● **Task statement**:
Between the line containing "binding: -0.039 eV" and the line containing "dopant segregation energy at the site" lies a run of lines; give that run again exactly, with both of those lines, and nothing else from the entries below.
····················
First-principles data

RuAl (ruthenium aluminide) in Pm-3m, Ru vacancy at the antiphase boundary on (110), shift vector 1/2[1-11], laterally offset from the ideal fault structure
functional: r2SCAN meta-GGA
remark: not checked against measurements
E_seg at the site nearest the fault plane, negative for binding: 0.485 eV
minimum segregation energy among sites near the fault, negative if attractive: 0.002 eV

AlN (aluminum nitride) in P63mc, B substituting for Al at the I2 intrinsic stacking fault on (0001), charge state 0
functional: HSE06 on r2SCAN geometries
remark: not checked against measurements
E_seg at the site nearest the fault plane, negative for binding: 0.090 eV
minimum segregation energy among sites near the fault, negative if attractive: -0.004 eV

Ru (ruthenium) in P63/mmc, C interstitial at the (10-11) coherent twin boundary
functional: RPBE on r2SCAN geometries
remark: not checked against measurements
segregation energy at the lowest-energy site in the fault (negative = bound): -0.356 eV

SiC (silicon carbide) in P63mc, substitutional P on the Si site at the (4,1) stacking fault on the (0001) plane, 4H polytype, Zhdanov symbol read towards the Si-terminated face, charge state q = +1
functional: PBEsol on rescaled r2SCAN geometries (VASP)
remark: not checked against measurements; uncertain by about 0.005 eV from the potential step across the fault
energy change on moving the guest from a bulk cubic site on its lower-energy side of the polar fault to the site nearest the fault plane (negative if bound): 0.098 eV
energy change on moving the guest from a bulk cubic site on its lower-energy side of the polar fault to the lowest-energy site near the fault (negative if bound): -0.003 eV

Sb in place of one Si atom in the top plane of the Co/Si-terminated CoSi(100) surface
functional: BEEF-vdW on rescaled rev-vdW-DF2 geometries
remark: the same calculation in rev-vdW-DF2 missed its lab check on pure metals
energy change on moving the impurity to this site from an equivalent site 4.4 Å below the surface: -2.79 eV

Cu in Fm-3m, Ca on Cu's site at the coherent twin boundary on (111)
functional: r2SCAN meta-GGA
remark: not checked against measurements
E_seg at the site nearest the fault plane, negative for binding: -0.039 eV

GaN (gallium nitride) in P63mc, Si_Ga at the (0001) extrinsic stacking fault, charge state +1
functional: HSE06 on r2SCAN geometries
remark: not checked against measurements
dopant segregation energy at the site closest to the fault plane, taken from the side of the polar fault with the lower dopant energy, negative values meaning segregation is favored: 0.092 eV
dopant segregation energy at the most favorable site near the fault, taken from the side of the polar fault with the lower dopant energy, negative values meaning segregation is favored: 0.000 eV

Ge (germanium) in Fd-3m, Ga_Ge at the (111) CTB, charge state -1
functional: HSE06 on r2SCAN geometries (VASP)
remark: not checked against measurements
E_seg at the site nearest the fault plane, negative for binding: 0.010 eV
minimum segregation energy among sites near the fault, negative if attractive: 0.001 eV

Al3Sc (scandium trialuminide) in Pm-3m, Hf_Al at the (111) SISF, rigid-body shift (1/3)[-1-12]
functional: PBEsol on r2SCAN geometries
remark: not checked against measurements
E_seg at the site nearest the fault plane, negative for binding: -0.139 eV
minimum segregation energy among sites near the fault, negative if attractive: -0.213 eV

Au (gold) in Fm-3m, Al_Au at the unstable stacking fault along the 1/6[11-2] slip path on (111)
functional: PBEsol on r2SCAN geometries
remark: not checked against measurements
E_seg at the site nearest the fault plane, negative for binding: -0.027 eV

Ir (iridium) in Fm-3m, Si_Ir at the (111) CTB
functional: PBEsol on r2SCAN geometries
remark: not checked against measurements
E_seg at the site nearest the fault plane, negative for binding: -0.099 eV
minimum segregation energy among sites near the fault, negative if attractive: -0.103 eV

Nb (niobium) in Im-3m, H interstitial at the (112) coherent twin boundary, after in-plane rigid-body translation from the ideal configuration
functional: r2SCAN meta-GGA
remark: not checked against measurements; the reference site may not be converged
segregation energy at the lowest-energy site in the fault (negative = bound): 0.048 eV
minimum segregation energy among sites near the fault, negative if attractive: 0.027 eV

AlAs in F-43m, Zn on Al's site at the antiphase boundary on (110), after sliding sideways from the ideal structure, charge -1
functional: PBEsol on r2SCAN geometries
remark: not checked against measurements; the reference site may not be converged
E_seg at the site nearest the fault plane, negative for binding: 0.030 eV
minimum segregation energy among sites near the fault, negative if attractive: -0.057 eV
····················
● **Response below**:
E_seg at the site nearest the fault plane, negative for binding: -0.039 eV

GaN (gallium nitride) in P63mc, Si_Ga at the (0001) extrinsic stacking fault, charge state +1
functional: HSE06 on r2SCAN geometries
remark: not checked against measurements
dopant segregation energy at the site closest to the fault plane, taken from the side of the polar fault with the lower dopant energy, negative values meaning segregation is favored: 0.092 eV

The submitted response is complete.